**Directions**
Retype, without alteration, each line from the line containing "When the (100) surface of Nb6NiCu" to the final line of the records.

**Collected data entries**
Start of Block
When the (100) surface of BiO₅RbSr₂ (space group Immm) (6.3 Å thick) is calculated with PBEsol, the surface energy σ is 0.69 J m⁻².

We ran PBEsol on Ca₂Ga₃Ru (space group P6₃/mmc) and found that its compression modulus is 76 GPa.

We ran AM05 on Ba substituting for Cs in CsAuNH3 (space group C2/c) (1 in 8) (remark: doubtful) and found that its cell spin magnetic moment is 0.176 μ_B and its maximum local spin moment is 0.040 μ_B.

When the (110) surface of Cu₂GaY₂ (space group Cmmm) (3.9 Å thick) is calculated with PBEsol, the surface energy σ is 1.48 J m⁻².

We ran PBEsol on Ti2Au2C (space group R-3m) and found that its C33 is 287.6 GPa, its C44 is 66.76 GPa, its Poisson's ratio νH in the Hill approximation is 0.325, its polycrystalline longitudinal sound velocity is 4.699 km/s, its isotropic aggregate VS is 2.393 km/s and its θD from the mean sound velocity is 329.1 K.

We ran HISS on the (110) surface of CrZn₃Zr₄ (space group P4/mmm) (6.9 Å thick) and found that its computed electronic band gap is 0.00 eV.

We ran PBEsol on Ge_Pd⁰ (4-fold site) in CaGePd₂Si (space group P4/nmm) (vs. pure elements, 40 atoms/cell) and found that its E_f is 0.92 eV.

When vanadium substituting for titanium (site 3 of 3) in O₇PbTi₃ (space group P2₁/m) (substituted fraction x = 1/12) is calculated with HSE06, the computed max. energy gap near EF is 3.306 eV, the computed HOMO-LUMO gap is 3.306 eV and the cell spin magnetic moment is 1 μ_B.

When Sb_In (next to 2 P and 2 Te) in AgIn₃P₂Te₂ (space group P-4m2) (substituted fraction x = 1/12) is calculated with HSE06 (remark: doubtful: it includes the strain energy of another functional's geometry), the substitutional energy is 2.11 eV.

We ran r2SCAN on the (110) surface of SnVW (space group I4/mmm) (8.9 Å thick) and found that its computed electronic band gap is 0.00 eV.

When the (100) surface of Nb6NiCu (space group I4/mmm) (6.9 Å film) is calculated with r2SCAN, the average nearest-neighbor distance ⟨dNN⟩ is 2.682 Å, the film thickness measured between the outermost atomic centers is 4.665 Å and the minimum distance between any two atoms is 2.522 Å.

When Si_Cu in L12 AuCu₃ (space group Pm-3m) (substituted fraction x = 1/24) is calculated with r2SCAN, the DOS near EF (about ±0.4 eV) is 0.284 states/eV per atom.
End of Block
**Expected answer**
When the (100) surface of Nb6NiCu (space group I4/mmm) (6.9 Å film) is calculated with r2SCAN, the average nearest-neighbor distance ⟨dNN⟩ is 2.682 Å, the film thickness measured between the outermost atomic centers is 4.665 Å and the minimum distance between any two atoms is 2.522 Å.

When Si_Cu in L12 AuCu₃ (space group Pm-3m) (substituted fraction x = 1/24) is calculated with r2SCAN, the DOS near EF (about ±0.4 eV) is 0.284 states/eV per atom.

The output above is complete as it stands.